Below are the entries; give again exactly the lines from the one mentioning "ML-r2SCAN+rVV10 on a learned potential's paths gives" through the one mentioning "GST124(0001) [R-3m]/copper indium", inclusive.
DATA RECORDS below:
Within ML-HSE, Ag3CuTa4Rb8S16 [C2, monoclinic] is found to have an ε∞ of 3.7.
amorphous Sc48Te26In26 was studied in ML-r2SCAN+rVV10 (remark: a learned potential made the glass), where its Young's modulus E equals 56 GPa.
Within ML-r2SCAN+rVV10, amorphous Sb29Se35S36 (remark: a learned potential made the glass) is found to have a material density of 4.3 g/cm3.
Pm on K's site in KLiHgS2 [I-4m2] was studied in an ML model of the study of a defect (r2SCAN, against HSE06's band edges) (remark: further charges may be stable), where its mid-gap defect formation energy in the most favourable chemical-potential limit equals 0.8 eV.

ML estimates for possibly hypothetical materials (not first-principles results):

According to an ML model of the study of adsorption in HSE06 (starting from r²SCAN's structures), GeLiNiSc (100) [#216] has an adsorption energy of H by HSE06 of -0.86 eV.
At the ML model of the study of adsorption in HSE06 (starting from r²SCAN's structures) level, Ga<sub>2</sub>Ir (100) [#65] shows an adsorption energy of H by HSE06 of -0.35 eV.
At the ML-RPBE level, Co<sub>2</sub>O<sub>7</sub>V<sub>2</sub> (101) [#43] shows an adsorption energy of H by RPBE of -0.31 eV.
According to ML-RPBE, Mo<sub>3</sub>S<sub>4</sub> (21-31) [#148] has an adsorption energy of N by RPBE of 0.94 eV.
At the ML-RPBE level, the (10-11) surface of NiSc3Sn4 [P-3m1] shows an adsorption energy of H by RPBE of -0.32 eV.
At the ML model of the study of adsorption in HSE06+D4 (starting from r²SCAN's structures) level, the (001) surface of Pd4CuGaP [P4/mmm] shows an adsorption energy of H by HSE06+D4 of -0.53 eV.
According to ML-r²SCAN, AsMgSbSn (010) [#9] has an adsorption energy of OH by r2SCAN of -0.69 eV.
At the ML-RPBE level, Be<sub>7</sub>Pd<sub>9</sub>Tc<sub>2</sub> (010) [#65] shows an adsorption energy of CH3 by RPBE of 0.88 eV.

| Formula | Space group | Theory | Remark | Result |
|---|---|---|---|---|
| BeSi3 gate electrode on amorphous HfO2, with 2 O/nm² at the interface | - | ML-DFT-r2SCAN | a learned potential made the glass | unrelaxed work of separation 3.13 J/m² |
| K2MgNiF6 | P4/mmm, no. 123 | ML-r2SCAN+rVV10, averaged at 300 K | - | mean hole mass 12.8 mₑ |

ML-r2SCAN+rVV10 with HSE06 band edges gives Cu₂O (110) grown on NdAlO₃ (112̄0) (remark: 4f levels left out) a VBO (Cu₂O relative to NdAlO₃) of 2.68 eV.

ML-r2SCAN+rVV10 with HSE06 band edges gives I-42d CdSnP2(101) on Cmcm CaPtO3(010) a VBO (CdSnP₂ relative to CaPtO₃) of 0.96 eV.

ML-r2SCAN+rVV10 with HSE06 band edges gives LaCuO₂ (112̄0) grown on LiO (112̄0) a VBO (LaCuO₂ relative to LiO) of 1.22 eV.

ML-r2SCAN+rVV10 with HSE06 band edges gives Pmn21 Ag3PS4(010) on Pnma Cd2GeAs4(001) a VBO (Ag₃PS₄ relative to Cd₂GeAs₄) of -0.91 eV.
Ba4AuPt3Si4 (P-6m2) | ML-r2SCAN | crystallographic density D_x 7.81 g/cm^3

| crystal | functional | remark | E [GPa] |
|---|---|---|---|
| a-Fe-Al-Zr-Co (30 at.% Al, 12 at.% Zr and 10 at.% Co, balance Fe) | ML-r²SCAN | a learned potential made the glass; the modulus is about 15% above a fully relaxed glass's | 128 |
| melt-quenched amorphous Se-Zn-Sb (33 at.% Zn and 15 at.% Sb, balance Se) | ML-r2SCAN+rVV10 | a learned potential made the glass | 31.0 |
| amorphous In90W6Ca4 oxide | ML-r2SCAN+rVV10 | a learned potential made the glass | 102 |
| a-Fe-Co-B-Y (22 at.% Co, 15 at.% B and 8 at.% Y, balance Fe) | ML-r²SCAN | a learned potential made the glass; the modulus is about 15% above a fully relaxed glass's | 135 |
| melt-quenched amorphous silicon yttrium oxide (Y/(Si+Y) = 0.48) | ML-r2SCAN+rVV10 | a learned potential made the glass | 92 |
| melt-quenched amorphous tellurium germanium titanium aluminum oxide (Ge/(Te+Ge+Ti+Al) = 0.31, Ti/(Te+Ge+Ti+Al) = 0.08, Al/(Te+Ge+Ti+Al) = 0.08) | ML-r2SCAN+rVV10 | a learned potential made the glass | 54 |
| melt-quenched amorphous tantalum gallium silicon oxide (Ga/(Ta+Ga+Si) = 0.31, Si/(Ta+Ga+Si) = 0.21) | ML-r2SCAN+rVV10 | a learned potential made the glass | 79 |
| melt-quenched amorphous aluminum silicon phosphorus oxide (Si/(Al+Si+P) = 0.44, P/(Al+Si+P) = 0.12) | ML-r2SCAN+rVV10 | a learned potential made the glass | 80 |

ML-r2SCAN on a learned potential's paths gives Zn migration by the interstitial mechanism in ZnGeO3 (P1) (charge: 2, path: the easiest) an activation energy for migration of 0.72 eV.

ML-r2SCAN on a learned potential's paths predicts that Ba diffusing interstitially in Ba2CuO3 (No. 71) (ion charge: 2, path: the easiest) has an activation energy for migration of 1.24 eV.

ML-r2SCAN+rVV10 on a learned potential's paths predicts that Pb diffusing interstitially in Am3Ni4Pb3I8 (No. 173) (ion charge: 1, path: the easiest) has an activation energy for migration of 0.59 eV.

ML-r2SCAN on a learned potential's paths predicts that Ca migration by the vacancy mechanism in Ca6AuY2 (P42/mnm) (path: the easiest) has an activation energy for migration of 0.39 eV.

ML-r2SCAN on a learned potential's paths predicts that Ni vacancy diffusion in Ca3Ni6AlB2 (No. 166) (path: the easiest) has an activation energy for migration of 1.62 eV.

ML-r2SCAN+rVV10 on a learned potential's paths gives In vacancy diffusion in In3SnBi (No. 12) (path: the easiest) an activation energy for migration of 0.33 eV.

ML-HSE06 on a learned potential's paths gives Be migration by the vacancy mechanism in BeNb2O4 (Pbcm) (charge: 2, path: the easiest) an activation energy for migration of 1.06 eV.

ML-r2SCAN+rVV10 on a learned potential's paths predicts that Sn vacancy diffusion in SnGeSb2 (No. 6) (ion charge: 2, path: the easiest) has an activation energy for migration of 0.91 eV.

ML-HSE06 on a learned potential's paths gives Zn migration by the interstitial mechanism in Zn4Te3S (P-43m) (charge: 2, path: the easiest) an activation energy for migration of 0.50 eV.

ML-HSE06 on a learned potential's paths gives O vacancy diffusion in LaSc3O6 (No. 206) (ion charge: -2, path: the easiest) an activation energy for migration of 0.59 eV.

ML-r2SCAN on a learned potential's paths predicts that O vacancy diffusion in SiO2 (No. 29) (ion charge: -2, path: the easiest) has an activation energy for migration of 1.02 eV.

ML-r2SCAN on a learned potential's paths predicts that O diffusing interstitially in zinc blende ZnO (path: the easiest) has an activation energy for migration of 0.98 eV.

compound  symmetry  system  functional  remark  result
FeCrO3  #148  -  ML-r2SCAN  -  high-frequency dielectric constant ε∞ 7.04
amorphous SbTeS (atomic ratio Sb:Te:S = 34:30:36)  -  -  ML-r2SCAN+rVV10  a learned potential made the glass  formation energy per atom -0.10 eV per atom
Mg4Al6O13  #217  Mg vacancy (V_Mg) diffusion, ion charge: 2, path: the easiest  ML-r2SCAN on a learned potential's paths  -  migration barrier Em 1.63 eV
LaPd2Au  Pmma  -  ML-r2SCAN  -  bulk modulus 108 GPa
Sr4Se3S  #166  (0001) face  ML-r2SCAN+rVV10  -  VBM depth below vacuum 5.26 eV
Hf2SnC  I4/mcm  -  ML-r2SCAN  -  bulk resistivity at room temperature 23.0 uOhm cm
GST124(0001) [R-3m]/copper indium sulfide (101) [I-42d] heterointerface  -  -  ML-r2SCAN+rVV10 with HSE06 band edges  -  valence band discontinuity ΔEv (positive if higher in GeSb2Te4) 0.65 eV
TaCoTe3 bilayer  -  -  ML-r2SCAN+rVV10  this method failed a lab check  work of separation W_sep 0.339 J/m^2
End of DATA RECORDS.
▶ YOUR RESPONSE
ML-r2SCAN+rVV10 on a learned potential's paths gives In vacancy diffusion in In3SnBi (No. 12) (path: the easiest) an activation energy for migration of 0.33 eV.

ML-HSE06 on a learned potential's paths gives Be migration by the vacancy mechanism in BeNb2O4 (Pbcm) (charge: 2, path: the easiest) an activation energy for migration of 1.06 eV.

ML-r2SCAN+rVV10 on a learned potential's paths predicts that Sn vacancy diffusion in SnGeSb2 (No. 6) (ion charge: 2, path: the easiest) has an activation energy for migration of 0.91 eV.

ML-HSE06 on a learned potential's paths gives Zn migration by the interstitial mechanism in Zn4Te3S (P-43m) (charge: 2, path: the easiest) an activation energy for migration of 0.50 eV.

ML-HSE06 on a learned potential's paths gives O vacancy diffusion in LaSc3O6 (No. 206) (ion charge: -2, path: the easiest) an activation energy for migration of 0.59 eV.

ML-r2SCAN on a learned potential's paths predicts that O vacancy diffusion in SiO2 (No. 29) (ion charge: -2, path: the easiest) has an activation energy for migration of 1.02 eV.

ML-r2SCAN on a learned potential's paths predicts that O diffusing interstitially in zinc blende ZnO (path: the easiest) has an activation energy for migration of 0.98 eV.

compound  symmetry  system  functional  remark  result
FeCrO3  #148  -  ML-r2SCAN  -  high-frequency dielectric constant ε∞ 7.04
amorphous SbTeS (atomic ratio Sb:Te:S = 34:30:36)  -  -  ML-r2SCAN+rVV10  a learned potential made the glass  formation energy per atom -0.10 eV per atom
Mg4Al6O13  #217  Mg vacancy (V_Mg) diffusion, ion charge: 2, path: the easiest  ML-r2SCAN on a learned potential's paths  -  migration barrier Em 1.63 eV
LaPd2Au  Pmma  -  ML-r2SCAN  -  bulk modulus 108 GPa
Sr4Se3S  #166  (0001) face  ML-r2SCAN+rVV10  -  VBM depth below vacuum 5.26 eV
Hf2SnC  I4/mcm  -  ML-r2SCAN  -  bulk resistivity at room temperature 23.0 uOhm cm
GST124(0001) [R-3m]/copper indium sulfide (101) [I-42d] heterointerface  -  -  ML-r2SCAN+rVV10 with HSE06 band edges  -  valence band discontinuity ΔEv (positive if higher in GeSb2Te4) 0.65 eV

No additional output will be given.